Everything from the first line of the records below through the line containing "Ge 6.089 3.014 -4.572" is to be retyped exactly; leave out the rest.

──────────────────────────────

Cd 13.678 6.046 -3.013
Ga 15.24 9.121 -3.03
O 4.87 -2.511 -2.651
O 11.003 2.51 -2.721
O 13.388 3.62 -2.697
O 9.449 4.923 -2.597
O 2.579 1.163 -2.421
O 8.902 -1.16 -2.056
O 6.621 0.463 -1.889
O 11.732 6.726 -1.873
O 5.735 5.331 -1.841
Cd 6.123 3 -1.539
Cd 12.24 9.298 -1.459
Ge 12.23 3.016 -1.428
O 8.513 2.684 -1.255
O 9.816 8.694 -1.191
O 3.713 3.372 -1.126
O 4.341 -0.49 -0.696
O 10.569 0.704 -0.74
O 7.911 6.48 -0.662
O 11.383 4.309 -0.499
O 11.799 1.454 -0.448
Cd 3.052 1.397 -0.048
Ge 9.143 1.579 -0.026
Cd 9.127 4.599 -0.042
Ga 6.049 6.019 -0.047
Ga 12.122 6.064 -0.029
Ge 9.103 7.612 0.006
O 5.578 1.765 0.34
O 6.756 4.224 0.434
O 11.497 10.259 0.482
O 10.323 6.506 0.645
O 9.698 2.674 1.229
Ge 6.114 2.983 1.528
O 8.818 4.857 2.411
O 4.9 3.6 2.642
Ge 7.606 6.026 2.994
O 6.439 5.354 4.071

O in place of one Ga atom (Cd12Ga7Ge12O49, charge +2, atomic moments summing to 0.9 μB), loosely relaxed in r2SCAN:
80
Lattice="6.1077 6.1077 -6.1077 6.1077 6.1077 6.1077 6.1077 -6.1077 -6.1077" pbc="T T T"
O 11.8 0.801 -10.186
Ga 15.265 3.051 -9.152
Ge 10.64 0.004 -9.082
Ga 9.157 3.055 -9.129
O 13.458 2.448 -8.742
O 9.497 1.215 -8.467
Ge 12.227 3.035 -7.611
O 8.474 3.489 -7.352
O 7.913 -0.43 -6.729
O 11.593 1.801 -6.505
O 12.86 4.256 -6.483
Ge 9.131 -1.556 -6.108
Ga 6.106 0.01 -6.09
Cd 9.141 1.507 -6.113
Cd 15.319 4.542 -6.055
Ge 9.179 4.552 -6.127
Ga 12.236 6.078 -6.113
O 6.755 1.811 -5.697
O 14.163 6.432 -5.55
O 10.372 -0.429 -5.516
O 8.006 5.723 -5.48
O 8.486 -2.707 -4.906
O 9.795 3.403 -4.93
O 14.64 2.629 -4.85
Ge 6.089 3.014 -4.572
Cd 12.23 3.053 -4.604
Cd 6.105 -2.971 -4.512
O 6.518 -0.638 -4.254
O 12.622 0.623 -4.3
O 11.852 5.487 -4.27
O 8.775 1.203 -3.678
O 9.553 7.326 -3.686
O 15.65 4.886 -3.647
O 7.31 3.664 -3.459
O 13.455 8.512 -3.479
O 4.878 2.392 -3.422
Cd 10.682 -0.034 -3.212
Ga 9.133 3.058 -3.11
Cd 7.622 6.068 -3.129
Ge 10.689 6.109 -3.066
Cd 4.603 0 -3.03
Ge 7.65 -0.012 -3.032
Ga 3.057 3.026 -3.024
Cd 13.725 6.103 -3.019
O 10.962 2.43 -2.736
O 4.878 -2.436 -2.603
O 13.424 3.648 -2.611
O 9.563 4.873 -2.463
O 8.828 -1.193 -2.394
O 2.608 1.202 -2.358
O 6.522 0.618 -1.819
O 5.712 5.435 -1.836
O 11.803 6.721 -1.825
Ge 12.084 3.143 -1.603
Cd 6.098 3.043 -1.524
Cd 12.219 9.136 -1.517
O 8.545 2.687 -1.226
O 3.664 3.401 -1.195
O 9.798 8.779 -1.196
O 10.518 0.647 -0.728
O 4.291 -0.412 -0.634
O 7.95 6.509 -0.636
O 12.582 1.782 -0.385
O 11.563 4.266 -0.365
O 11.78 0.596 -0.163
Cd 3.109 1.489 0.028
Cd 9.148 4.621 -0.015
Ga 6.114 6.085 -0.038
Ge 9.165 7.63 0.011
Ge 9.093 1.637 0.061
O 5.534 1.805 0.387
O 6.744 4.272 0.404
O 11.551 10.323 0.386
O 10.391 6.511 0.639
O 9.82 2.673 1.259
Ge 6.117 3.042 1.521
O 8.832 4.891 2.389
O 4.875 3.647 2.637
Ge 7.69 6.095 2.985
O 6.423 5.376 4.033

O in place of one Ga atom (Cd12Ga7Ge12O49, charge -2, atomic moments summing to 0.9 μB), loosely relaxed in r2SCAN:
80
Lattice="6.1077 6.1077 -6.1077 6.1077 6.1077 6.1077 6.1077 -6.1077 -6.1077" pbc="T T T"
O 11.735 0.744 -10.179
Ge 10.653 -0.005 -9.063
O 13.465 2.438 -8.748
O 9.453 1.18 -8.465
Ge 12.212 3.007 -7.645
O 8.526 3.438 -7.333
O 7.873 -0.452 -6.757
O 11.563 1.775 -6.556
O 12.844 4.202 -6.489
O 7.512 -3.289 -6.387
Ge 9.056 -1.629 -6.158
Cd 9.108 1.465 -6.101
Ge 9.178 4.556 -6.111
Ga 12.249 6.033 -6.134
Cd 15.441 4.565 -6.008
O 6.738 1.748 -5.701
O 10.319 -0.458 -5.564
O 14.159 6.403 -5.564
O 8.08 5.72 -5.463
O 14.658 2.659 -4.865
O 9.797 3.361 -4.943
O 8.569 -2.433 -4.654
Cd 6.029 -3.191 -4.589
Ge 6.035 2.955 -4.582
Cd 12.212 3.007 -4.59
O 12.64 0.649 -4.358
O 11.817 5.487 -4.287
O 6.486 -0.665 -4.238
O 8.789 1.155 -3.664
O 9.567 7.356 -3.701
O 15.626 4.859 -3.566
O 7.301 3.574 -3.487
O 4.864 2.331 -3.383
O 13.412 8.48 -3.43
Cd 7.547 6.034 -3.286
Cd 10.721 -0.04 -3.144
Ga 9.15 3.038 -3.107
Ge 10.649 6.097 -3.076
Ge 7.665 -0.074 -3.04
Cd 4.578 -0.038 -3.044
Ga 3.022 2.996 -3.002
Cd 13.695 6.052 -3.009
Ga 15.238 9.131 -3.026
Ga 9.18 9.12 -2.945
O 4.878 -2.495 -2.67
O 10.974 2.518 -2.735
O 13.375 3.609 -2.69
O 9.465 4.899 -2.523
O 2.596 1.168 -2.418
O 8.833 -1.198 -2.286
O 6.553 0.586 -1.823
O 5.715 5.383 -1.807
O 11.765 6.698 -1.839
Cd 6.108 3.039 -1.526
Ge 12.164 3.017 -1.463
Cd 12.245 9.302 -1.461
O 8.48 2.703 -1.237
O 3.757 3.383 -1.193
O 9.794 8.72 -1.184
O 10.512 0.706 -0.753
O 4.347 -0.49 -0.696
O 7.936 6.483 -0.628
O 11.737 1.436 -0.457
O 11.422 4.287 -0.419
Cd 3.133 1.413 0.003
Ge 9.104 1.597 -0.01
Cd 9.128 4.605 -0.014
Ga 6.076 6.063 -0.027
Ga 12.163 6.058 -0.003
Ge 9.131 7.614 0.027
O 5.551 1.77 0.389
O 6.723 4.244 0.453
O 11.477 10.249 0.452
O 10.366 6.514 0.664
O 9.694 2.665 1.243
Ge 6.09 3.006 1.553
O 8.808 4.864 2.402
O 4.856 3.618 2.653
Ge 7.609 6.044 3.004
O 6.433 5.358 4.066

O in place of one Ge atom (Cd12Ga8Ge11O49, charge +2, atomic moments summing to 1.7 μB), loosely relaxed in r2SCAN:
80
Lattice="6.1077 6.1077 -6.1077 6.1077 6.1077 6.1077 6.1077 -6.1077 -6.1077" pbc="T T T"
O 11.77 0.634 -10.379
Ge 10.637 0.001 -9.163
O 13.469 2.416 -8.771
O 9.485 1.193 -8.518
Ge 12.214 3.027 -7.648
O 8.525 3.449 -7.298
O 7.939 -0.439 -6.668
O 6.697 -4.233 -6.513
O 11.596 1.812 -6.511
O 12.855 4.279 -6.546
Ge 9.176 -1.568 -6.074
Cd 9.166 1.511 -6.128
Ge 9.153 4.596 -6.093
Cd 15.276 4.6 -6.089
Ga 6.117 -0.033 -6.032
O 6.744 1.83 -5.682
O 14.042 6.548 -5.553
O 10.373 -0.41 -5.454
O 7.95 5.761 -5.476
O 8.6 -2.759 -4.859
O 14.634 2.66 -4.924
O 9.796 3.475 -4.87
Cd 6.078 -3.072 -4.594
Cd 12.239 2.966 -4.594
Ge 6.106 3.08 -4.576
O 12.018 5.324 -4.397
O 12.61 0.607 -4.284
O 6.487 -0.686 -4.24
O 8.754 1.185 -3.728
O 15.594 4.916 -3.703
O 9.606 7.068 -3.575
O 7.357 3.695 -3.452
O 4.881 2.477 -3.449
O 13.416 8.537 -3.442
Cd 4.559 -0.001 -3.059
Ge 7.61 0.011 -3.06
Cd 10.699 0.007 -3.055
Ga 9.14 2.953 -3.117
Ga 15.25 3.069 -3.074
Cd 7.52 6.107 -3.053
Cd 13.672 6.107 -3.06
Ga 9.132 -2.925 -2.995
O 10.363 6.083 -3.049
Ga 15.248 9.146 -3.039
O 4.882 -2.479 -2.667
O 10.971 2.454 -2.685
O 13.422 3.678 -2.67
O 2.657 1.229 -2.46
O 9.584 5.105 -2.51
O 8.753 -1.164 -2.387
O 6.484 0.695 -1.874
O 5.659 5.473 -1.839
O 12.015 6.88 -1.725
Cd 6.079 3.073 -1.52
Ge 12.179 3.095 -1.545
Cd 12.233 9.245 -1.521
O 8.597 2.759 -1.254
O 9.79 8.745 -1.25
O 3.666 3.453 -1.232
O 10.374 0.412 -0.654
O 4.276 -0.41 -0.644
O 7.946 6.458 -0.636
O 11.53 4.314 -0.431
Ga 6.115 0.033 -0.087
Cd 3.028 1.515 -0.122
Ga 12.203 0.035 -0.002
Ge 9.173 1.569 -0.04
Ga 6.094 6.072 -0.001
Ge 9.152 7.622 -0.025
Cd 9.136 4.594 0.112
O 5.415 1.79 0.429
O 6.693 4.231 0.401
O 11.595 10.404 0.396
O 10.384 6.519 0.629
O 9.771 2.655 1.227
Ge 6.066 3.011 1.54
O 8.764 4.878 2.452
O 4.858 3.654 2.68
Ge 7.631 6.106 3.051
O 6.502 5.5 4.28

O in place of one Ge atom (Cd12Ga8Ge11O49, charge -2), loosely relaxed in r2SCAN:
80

──────────────────────────────

- Answer for this exercise:
Cd 13.678 6.046 -3.013
Ga 15.24 9.121 -3.03
O 4.87 -2.511 -2.651
O 11.003 2.51 -2.721
O 13.388 3.62 -2.697
O 9.449 4.923 -2.597
O 2.579 1.163 -2.421
O 8.902 -1.16 -2.056
O 6.621 0.463 -1.889
O 11.732 6.726 -1.873
O 5.735 5.331 -1.841
Cd 6.123 3 -1.539
Cd 12.24 9.298 -1.459
Ge 12.23 3.016 -1.428
O 8.513 2.684 -1.255
O 9.816 8.694 -1.191
O 3.713 3.372 -1.126
O 4.341 -0.49 -0.696
O 10.569 0.704 -0.74
O 7.911 6.48 -0.662
O 11.383 4.309 -0.499
O 11.799 1.454 -0.448
Cd 3.052 1.397 -0.048
Ge 9.143 1.579 -0.026
Cd 9.127 4.599 -0.042
Ga 6.049 6.019 -0.047
Ga 12.122 6.064 -0.029
Ge 9.103 7.612 0.006
O 5.578 1.765 0.34
O 6.756 4.224 0.434
O 11.497 10.259 0.482
O 10.323 6.506 0.645
O 9.698 2.674 1.229
Ge 6.114 2.983 1.528
O 8.818 4.857 2.411
O 4.9 3.6 2.642
Ge 7.606 6.026 2.994
O 6.439 5.354 4.071

O in place of one Ga atom (Cd12Ga7Ge12O49, charge +2, atomic moments summing to 0.9 μB), loosely relaxed in r2SCAN:
80
Lattice="6.1077 6.1077 -6.1077 6.1077 6.1077 6.1077 6.1077 -6.1077 -6.1077" pbc="T T T"
O 11.8 0.801 -10.186
Ga 15.265 3.051 -9.152
Ge 10.64 0.004 -9.082
Ga 9.157 3.055 -9.129
O 13.458 2.448 -8.742
O 9.497 1.215 -8.467
Ge 12.227 3.035 -7.611
O 8.474 3.489 -7.352
O 7.913 -0.43 -6.729
O 11.593 1.801 -6.505
O 12.86 4.256 -6.483
Ge 9.131 -1.556 -6.108
Ga 6.106 0.01 -6.09
Cd 9.141 1.507 -6.113
Cd 15.319 4.542 -6.055
Ge 9.179 4.552 -6.127
Ga 12.236 6.078 -6.113
O 6.755 1.811 -5.697
O 14.163 6.432 -5.55
O 10.372 -0.429 -5.516
O 8.006 5.723 -5.48
O 8.486 -2.707 -4.906
O 9.795 3.403 -4.93
O 14.64 2.629 -4.85
Ge 6.089 3.014 -4.572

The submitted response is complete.